* [Exercise] The stretch wanted below opens at the line containing "wurtzite AlAs by" and closes at the line containing "OF2 in No. 44". Please return it exactly, with no other lines.

[Data items]
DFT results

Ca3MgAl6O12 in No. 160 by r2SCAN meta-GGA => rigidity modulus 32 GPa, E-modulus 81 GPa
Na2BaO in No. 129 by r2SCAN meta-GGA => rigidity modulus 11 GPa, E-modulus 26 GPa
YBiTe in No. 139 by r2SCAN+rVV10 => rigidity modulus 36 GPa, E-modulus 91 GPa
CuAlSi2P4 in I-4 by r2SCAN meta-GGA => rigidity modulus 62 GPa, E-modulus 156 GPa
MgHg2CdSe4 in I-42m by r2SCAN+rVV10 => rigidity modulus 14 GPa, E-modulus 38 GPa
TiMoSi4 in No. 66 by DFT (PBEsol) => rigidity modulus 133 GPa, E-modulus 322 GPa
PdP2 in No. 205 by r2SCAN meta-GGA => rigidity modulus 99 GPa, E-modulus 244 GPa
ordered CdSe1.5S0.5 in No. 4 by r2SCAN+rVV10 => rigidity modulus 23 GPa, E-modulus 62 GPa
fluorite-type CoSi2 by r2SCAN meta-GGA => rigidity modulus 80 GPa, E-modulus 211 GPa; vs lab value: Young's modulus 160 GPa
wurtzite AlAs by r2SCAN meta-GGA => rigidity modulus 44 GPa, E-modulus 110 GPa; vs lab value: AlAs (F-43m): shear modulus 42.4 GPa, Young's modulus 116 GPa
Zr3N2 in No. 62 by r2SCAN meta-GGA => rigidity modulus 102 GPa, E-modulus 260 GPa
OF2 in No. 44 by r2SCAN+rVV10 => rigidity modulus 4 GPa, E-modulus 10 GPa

---

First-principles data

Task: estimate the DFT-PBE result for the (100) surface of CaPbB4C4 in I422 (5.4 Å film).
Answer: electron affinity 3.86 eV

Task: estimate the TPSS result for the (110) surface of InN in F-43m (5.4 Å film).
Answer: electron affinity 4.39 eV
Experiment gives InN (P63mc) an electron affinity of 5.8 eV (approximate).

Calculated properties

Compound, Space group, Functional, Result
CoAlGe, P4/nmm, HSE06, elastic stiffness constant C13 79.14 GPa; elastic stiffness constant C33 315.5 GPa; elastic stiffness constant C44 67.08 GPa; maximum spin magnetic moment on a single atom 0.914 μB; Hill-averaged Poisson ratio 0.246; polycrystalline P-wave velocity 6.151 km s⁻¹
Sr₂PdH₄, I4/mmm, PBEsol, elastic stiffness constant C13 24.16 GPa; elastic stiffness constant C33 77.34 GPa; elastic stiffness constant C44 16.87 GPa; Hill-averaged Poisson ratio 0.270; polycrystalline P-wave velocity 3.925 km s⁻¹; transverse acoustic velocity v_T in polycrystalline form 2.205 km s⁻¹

* [Solution]
wurtzite AlAs by r2SCAN meta-GGA => rigidity modulus 44 GPa, E-modulus 110 GPa; vs lab value: AlAs (F-43m): shear modulus 42.4 GPa, Young's modulus 116 GPa
Zr3N2 in No. 62 by r2SCAN meta-GGA => rigidity modulus 102 GPa, E-modulus 260 GPa
OF2 in No. 44 by r2SCAN+rVV10 => rigidity modulus 4 GPa, E-modulus 10 GPa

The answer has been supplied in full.